= Problem statement =
The records below hold a stretch from the line with "remark | result |" through the line with "total 0.8 % |"; return exactly those lines, ends included, and nothing more.

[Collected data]

──────────────────────────────

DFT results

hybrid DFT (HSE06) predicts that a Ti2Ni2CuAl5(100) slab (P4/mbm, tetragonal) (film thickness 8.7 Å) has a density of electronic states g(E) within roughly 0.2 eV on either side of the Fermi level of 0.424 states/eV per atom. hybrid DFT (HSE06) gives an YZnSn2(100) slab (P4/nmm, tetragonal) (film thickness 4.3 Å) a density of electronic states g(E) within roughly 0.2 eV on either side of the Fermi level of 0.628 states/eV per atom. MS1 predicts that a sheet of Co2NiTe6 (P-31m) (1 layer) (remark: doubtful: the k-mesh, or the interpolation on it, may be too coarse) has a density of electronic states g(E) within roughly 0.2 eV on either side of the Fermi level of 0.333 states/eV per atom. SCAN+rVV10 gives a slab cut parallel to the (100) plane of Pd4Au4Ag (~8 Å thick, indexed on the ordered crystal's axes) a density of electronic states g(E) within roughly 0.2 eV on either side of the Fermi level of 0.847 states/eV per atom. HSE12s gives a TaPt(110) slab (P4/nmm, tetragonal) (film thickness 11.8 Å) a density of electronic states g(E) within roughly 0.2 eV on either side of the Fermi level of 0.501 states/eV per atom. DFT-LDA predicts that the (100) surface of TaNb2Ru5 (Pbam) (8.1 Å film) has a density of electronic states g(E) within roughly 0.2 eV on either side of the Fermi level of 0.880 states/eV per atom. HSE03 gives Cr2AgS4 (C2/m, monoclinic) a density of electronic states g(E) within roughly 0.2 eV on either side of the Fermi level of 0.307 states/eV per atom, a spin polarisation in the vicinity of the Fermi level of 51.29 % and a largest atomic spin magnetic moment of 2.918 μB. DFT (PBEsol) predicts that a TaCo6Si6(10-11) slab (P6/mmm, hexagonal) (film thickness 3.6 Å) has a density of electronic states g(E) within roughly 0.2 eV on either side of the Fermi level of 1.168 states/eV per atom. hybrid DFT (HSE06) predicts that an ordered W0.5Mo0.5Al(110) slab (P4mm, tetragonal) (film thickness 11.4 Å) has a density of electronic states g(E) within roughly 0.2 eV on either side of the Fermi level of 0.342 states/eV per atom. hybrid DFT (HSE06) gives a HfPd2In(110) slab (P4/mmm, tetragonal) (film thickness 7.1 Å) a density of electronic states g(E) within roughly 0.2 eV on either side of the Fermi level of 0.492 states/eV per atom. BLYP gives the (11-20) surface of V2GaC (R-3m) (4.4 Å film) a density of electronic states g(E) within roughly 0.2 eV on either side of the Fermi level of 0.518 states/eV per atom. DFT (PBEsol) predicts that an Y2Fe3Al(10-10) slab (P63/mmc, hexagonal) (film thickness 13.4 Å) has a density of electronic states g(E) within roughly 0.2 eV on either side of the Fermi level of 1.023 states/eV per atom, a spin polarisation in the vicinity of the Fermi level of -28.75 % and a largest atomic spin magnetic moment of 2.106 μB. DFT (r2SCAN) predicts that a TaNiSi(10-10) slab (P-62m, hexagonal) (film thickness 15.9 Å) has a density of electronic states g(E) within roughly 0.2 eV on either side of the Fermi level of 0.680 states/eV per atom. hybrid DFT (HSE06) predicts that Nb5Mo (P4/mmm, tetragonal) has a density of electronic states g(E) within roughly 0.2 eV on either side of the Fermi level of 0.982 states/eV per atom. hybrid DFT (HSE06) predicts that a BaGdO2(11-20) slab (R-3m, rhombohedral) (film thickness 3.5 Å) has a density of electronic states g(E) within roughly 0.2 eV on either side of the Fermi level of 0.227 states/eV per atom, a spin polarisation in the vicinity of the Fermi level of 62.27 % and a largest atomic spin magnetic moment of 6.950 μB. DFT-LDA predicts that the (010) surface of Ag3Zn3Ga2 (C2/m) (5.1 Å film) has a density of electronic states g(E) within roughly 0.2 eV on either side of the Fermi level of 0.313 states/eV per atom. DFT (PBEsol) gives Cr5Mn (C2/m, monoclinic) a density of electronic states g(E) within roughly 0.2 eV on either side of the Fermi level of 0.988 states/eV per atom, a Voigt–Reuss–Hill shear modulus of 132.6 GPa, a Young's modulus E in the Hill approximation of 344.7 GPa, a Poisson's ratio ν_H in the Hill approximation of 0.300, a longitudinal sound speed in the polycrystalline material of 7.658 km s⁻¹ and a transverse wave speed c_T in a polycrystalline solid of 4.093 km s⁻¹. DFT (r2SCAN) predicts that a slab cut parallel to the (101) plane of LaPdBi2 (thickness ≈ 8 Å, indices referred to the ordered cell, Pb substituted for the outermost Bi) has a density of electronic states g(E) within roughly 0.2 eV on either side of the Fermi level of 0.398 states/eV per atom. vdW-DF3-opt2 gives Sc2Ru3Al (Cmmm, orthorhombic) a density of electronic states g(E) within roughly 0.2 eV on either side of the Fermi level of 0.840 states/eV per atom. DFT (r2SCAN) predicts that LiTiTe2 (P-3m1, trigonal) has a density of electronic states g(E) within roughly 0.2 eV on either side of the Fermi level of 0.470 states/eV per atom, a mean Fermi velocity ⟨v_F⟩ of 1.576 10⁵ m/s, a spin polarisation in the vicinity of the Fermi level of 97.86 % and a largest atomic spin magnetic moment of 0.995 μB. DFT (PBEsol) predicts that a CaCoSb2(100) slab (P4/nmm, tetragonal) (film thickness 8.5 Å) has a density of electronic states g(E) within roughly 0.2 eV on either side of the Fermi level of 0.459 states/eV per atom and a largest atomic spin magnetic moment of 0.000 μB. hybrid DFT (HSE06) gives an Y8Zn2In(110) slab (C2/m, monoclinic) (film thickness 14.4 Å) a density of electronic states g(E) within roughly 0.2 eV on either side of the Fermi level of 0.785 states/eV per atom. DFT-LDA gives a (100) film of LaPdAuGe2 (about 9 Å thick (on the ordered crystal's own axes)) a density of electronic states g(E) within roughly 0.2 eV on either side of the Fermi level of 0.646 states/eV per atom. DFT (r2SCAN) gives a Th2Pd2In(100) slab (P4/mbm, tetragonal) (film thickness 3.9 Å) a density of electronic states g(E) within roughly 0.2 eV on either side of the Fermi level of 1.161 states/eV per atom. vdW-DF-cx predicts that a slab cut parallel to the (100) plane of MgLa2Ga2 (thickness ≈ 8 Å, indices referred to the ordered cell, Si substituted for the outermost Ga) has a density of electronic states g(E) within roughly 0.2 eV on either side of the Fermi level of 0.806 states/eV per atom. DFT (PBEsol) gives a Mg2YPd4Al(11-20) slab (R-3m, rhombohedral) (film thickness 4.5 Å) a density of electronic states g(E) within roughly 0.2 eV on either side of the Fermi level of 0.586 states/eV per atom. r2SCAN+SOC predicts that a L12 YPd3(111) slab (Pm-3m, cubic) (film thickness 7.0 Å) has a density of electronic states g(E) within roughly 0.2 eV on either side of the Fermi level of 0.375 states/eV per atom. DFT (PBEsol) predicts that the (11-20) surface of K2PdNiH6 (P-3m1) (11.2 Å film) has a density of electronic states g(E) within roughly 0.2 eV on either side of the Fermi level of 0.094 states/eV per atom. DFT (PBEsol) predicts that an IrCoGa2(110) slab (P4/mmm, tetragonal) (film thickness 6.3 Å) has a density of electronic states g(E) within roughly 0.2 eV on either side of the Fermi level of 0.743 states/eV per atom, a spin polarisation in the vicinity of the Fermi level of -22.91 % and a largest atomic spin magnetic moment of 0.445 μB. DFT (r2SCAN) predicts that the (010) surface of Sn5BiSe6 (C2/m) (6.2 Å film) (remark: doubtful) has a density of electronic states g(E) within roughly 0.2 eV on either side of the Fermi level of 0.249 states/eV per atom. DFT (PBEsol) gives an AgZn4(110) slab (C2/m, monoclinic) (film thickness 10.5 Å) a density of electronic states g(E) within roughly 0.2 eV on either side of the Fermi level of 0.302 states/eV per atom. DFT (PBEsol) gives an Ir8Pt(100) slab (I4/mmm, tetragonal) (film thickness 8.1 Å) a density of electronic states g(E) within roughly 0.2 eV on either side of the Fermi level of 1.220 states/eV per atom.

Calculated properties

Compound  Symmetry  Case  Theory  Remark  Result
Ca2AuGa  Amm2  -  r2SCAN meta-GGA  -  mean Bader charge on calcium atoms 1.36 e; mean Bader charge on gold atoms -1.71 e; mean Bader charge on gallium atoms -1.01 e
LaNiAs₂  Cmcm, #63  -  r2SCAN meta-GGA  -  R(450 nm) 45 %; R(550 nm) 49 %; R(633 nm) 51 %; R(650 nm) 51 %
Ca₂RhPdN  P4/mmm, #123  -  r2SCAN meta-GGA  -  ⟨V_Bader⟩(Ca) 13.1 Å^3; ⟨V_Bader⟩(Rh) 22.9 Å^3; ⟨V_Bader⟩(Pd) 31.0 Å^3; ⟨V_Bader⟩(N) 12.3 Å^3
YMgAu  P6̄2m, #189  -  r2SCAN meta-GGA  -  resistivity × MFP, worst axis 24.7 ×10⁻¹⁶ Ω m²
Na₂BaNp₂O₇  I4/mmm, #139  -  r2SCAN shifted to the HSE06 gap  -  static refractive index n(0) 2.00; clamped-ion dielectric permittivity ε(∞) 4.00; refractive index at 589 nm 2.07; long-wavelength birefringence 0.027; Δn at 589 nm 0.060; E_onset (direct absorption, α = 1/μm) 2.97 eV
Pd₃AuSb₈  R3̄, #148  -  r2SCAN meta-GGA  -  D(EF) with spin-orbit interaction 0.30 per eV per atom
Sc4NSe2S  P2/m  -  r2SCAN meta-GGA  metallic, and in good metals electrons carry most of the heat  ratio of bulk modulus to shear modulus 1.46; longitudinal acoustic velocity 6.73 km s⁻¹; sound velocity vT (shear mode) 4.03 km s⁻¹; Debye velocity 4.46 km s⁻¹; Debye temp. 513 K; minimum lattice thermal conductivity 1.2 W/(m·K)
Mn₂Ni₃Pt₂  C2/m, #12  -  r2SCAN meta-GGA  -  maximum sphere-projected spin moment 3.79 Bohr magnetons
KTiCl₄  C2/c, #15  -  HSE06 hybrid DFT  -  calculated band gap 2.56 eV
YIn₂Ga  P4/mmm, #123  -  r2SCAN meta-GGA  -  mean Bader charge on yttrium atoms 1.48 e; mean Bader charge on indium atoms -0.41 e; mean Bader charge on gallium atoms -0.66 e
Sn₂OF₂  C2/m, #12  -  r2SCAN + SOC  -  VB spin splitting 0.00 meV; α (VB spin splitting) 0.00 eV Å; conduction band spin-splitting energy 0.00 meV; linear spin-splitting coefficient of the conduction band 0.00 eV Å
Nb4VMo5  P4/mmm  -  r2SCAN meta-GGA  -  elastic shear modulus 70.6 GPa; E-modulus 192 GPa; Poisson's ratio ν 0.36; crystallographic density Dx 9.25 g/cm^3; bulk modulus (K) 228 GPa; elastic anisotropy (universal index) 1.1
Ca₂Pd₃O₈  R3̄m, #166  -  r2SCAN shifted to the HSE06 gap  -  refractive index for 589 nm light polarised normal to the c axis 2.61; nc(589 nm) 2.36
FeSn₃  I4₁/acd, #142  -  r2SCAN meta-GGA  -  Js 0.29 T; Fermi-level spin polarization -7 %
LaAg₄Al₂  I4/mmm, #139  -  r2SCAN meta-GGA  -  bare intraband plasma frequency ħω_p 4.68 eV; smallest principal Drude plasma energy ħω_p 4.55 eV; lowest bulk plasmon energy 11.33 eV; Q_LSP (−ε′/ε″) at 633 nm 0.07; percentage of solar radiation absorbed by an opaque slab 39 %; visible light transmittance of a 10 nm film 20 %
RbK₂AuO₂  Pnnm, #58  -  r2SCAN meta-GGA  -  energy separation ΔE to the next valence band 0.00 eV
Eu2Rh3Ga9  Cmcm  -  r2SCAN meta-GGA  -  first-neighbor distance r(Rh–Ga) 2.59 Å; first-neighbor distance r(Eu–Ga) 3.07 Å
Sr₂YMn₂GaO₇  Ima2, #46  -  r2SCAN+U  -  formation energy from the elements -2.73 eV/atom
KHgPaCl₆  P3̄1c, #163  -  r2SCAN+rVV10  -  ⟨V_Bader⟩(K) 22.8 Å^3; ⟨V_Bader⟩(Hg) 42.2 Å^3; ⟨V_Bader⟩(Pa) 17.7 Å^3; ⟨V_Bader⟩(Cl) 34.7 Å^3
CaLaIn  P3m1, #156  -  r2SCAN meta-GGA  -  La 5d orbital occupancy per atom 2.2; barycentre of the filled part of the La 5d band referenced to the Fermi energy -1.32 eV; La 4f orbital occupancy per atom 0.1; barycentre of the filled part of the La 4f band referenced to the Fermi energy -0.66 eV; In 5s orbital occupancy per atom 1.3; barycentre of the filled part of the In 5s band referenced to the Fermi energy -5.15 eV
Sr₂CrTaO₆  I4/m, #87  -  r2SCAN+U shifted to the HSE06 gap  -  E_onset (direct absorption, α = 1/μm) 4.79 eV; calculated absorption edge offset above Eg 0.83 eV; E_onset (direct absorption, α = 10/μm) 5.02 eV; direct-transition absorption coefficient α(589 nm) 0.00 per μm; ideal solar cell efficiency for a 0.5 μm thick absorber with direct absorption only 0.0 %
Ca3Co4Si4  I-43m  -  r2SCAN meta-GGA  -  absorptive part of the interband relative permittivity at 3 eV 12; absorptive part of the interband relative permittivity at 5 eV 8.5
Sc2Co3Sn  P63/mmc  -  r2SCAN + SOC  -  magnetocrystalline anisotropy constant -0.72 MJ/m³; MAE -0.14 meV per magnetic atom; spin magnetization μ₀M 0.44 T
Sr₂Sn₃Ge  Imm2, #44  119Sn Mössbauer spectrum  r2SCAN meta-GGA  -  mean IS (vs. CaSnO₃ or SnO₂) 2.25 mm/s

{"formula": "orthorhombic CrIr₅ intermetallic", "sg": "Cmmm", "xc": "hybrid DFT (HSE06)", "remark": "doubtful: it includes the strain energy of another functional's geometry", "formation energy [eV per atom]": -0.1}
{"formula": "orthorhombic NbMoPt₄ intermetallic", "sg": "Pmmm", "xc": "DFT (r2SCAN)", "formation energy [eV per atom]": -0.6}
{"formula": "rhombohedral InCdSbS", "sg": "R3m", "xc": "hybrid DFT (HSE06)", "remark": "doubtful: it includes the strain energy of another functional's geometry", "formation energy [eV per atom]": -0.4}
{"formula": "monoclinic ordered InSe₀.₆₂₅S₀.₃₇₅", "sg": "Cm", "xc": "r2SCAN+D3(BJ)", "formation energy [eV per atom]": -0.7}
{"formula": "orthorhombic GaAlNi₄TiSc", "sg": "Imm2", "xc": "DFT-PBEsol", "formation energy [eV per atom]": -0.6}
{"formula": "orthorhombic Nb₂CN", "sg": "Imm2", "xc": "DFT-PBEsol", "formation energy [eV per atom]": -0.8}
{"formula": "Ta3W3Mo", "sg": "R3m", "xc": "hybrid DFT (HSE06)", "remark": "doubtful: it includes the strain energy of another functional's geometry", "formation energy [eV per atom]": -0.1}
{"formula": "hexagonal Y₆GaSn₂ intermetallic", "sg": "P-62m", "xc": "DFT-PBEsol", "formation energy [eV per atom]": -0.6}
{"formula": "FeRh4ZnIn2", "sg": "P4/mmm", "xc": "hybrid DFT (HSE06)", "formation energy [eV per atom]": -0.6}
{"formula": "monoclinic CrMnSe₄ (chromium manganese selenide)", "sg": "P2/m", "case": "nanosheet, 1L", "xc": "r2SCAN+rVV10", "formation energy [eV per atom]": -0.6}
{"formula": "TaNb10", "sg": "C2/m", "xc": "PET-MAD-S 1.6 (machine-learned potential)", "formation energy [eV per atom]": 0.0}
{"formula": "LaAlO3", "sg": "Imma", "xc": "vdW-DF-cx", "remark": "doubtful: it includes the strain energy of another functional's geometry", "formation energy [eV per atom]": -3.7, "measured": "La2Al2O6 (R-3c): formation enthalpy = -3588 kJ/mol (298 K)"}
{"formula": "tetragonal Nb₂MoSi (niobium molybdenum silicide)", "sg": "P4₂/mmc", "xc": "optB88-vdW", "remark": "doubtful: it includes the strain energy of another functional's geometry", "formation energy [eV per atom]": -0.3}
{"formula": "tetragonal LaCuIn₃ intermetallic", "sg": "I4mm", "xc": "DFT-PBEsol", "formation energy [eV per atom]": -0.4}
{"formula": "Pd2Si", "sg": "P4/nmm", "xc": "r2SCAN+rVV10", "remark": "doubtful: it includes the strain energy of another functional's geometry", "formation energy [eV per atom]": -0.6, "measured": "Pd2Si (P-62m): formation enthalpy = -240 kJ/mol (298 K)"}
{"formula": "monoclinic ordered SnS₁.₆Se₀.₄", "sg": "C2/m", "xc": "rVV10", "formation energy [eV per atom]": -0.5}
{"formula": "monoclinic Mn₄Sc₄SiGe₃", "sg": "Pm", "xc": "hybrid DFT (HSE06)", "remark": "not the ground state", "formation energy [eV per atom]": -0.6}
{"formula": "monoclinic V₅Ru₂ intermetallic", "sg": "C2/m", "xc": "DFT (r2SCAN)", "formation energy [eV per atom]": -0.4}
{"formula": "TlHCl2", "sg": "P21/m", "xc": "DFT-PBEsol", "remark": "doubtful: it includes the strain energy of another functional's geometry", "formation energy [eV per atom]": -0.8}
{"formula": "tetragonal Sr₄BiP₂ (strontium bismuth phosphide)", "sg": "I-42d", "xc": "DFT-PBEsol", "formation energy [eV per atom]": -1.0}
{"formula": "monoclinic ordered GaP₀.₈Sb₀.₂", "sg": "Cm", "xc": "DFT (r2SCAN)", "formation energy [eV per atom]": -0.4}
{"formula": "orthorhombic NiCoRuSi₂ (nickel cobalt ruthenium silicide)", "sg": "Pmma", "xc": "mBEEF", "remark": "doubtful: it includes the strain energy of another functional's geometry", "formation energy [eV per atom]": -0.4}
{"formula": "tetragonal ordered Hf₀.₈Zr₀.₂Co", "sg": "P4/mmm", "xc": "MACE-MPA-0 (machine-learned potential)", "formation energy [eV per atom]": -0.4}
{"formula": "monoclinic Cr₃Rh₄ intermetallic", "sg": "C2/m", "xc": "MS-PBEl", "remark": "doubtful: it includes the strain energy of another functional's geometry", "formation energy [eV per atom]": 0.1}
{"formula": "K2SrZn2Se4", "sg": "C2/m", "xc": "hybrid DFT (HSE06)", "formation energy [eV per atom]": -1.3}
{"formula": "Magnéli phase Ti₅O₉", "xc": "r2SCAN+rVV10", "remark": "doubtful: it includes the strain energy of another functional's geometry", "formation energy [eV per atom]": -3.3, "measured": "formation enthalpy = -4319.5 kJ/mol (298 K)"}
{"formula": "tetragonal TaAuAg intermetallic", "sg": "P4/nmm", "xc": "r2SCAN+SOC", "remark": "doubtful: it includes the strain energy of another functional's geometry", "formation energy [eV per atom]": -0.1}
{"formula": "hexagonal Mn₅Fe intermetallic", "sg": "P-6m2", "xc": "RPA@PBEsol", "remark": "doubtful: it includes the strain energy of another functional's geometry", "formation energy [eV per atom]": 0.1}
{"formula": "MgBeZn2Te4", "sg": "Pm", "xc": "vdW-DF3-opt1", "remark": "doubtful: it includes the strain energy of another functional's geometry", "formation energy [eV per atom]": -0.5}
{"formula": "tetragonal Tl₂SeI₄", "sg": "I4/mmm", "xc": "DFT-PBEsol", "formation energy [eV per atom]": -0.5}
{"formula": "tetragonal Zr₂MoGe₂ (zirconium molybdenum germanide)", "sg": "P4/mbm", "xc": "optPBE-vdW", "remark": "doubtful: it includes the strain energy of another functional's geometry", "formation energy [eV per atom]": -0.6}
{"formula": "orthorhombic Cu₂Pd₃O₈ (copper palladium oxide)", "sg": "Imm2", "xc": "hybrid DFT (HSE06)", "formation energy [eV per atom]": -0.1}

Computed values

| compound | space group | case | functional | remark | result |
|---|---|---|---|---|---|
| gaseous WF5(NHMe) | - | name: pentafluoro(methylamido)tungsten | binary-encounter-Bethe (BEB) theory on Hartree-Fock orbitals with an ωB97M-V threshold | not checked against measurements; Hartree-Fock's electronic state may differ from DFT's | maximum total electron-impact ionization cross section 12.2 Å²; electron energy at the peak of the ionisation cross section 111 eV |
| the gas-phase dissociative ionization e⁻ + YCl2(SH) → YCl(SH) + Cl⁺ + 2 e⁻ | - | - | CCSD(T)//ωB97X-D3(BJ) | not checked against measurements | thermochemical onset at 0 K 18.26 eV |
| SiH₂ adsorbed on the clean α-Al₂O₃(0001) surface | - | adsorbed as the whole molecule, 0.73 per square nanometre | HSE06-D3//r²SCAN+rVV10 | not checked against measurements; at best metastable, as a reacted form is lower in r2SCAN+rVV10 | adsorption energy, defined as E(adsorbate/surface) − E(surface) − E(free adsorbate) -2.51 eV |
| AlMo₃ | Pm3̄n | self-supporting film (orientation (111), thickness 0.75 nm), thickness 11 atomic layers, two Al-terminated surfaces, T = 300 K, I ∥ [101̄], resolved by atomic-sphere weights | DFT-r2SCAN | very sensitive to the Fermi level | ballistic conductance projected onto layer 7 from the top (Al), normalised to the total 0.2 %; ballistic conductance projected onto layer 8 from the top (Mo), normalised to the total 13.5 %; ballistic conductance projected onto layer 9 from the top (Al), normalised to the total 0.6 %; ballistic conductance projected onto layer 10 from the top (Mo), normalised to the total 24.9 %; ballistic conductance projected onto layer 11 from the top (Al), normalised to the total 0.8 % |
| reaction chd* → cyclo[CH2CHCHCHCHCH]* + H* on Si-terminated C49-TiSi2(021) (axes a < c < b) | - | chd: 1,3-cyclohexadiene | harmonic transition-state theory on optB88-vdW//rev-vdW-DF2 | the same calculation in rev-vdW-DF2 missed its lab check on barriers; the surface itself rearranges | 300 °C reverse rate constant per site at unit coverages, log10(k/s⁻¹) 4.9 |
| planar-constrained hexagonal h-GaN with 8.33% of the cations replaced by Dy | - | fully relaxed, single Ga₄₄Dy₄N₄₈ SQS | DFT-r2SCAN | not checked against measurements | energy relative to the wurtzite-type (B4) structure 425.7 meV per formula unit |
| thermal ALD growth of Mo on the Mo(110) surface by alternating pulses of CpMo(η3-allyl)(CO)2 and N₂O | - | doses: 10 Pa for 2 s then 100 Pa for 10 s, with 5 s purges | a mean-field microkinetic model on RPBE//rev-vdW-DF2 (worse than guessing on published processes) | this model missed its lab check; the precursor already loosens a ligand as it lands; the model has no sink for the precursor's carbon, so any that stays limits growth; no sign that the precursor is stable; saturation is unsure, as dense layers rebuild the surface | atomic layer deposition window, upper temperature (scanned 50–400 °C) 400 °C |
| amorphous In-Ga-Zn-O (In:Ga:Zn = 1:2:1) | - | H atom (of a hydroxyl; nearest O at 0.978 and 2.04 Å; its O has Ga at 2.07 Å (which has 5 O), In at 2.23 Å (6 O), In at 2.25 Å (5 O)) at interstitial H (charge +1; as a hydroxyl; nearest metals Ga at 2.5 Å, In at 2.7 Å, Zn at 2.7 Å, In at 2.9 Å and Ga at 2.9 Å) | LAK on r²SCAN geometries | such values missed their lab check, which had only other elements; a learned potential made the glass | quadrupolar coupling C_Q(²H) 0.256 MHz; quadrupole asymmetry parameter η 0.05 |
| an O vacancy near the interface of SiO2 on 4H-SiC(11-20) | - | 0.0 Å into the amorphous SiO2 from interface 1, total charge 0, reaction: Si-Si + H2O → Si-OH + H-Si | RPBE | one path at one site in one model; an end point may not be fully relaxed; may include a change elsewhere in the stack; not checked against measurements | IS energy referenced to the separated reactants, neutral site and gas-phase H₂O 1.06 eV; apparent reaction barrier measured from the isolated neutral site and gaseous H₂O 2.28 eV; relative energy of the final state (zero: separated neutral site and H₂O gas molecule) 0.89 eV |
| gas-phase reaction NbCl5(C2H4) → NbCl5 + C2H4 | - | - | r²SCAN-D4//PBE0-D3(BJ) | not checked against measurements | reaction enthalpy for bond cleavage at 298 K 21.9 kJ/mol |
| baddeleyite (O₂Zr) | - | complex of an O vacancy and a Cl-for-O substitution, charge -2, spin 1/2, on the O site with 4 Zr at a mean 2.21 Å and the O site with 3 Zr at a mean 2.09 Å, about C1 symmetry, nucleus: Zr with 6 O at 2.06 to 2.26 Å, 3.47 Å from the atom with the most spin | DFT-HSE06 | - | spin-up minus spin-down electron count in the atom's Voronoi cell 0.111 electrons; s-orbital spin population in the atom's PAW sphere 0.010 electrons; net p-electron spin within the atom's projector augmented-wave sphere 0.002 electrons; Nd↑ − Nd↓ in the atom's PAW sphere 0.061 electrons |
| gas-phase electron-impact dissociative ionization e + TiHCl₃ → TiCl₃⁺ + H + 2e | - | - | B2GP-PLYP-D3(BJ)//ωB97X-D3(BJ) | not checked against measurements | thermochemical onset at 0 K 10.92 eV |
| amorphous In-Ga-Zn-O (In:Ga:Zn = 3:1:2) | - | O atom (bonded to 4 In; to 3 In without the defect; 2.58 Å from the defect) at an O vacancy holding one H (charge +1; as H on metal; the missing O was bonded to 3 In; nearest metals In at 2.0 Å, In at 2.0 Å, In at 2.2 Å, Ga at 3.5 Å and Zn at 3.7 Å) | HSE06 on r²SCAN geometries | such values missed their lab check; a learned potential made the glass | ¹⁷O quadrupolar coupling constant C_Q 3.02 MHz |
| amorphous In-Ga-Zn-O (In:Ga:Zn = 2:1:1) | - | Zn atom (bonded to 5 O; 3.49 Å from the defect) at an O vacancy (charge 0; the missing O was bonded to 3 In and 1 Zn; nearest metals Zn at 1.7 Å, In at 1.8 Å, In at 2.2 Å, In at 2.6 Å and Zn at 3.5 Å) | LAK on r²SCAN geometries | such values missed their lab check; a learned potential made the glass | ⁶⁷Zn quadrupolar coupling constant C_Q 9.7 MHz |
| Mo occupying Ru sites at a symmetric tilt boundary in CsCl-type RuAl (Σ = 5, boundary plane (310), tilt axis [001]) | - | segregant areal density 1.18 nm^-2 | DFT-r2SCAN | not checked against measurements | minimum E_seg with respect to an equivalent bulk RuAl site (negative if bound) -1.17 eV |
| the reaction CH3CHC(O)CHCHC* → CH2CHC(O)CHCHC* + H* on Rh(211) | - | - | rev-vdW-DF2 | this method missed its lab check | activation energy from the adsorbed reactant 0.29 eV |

──────────────────────────────

= Solution to this task =
| compound | space group | case | functional | remark | result |
|---|---|---|---|---|---|
| gaseous WF5(NHMe) | - | name: pentafluoro(methylamido)tungsten | binary-encounter-Bethe (BEB) theory on Hartree-Fock orbitals with an ωB97M-V threshold | not checked against measurements; Hartree-Fock's electronic state may differ from DFT's | maximum total electron-impact ionization cross section 12.2 Å²; electron energy at the peak of the ionisation cross section 111 eV |
| the gas-phase dissociative ionization e⁻ + YCl2(SH) → YCl(SH) + Cl⁺ + 2 e⁻ | - | - | CCSD(T)//ωB97X-D3(BJ) | not checked against measurements | thermochemical onset at 0 K 18.26 eV |
| SiH₂ adsorbed on the clean α-Al₂O₃(0001) surface | - | adsorbed as the whole molecule, 0.73 per square nanometre | HSE06-D3//r²SCAN+rVV10 | not checked against measurements; at best metastable, as a reacted form is lower in r2SCAN+rVV10 | adsorption energy, defined as E(adsorbate/surface) − E(surface) − E(free adsorbate) -2.51 eV |
| AlMo₃ | Pm3̄n | self-supporting film (orientation (111), thickness 0.75 nm), thickness 11 atomic layers, two Al-terminated surfaces, T = 300 K, I ∥ [101̄], resolved by atomic-sphere weights | DFT-r2SCAN | very sensitive to the Fermi level | ballistic conductance projected onto layer 7 from the top (Al), normalised to the total 0.2 %; ballistic conductance projected onto layer 8 from the top (Mo), normalised to the total 13.5 %; ballistic conductance projected onto layer 9 from the top (Al), normalised to the total 0.6 %; ballistic conductance projected onto layer 10 from the top (Mo), normalised to the total 24.9 %; ballistic conductance projected onto layer 11 from the top (Al), normalised to the total 0.8 % |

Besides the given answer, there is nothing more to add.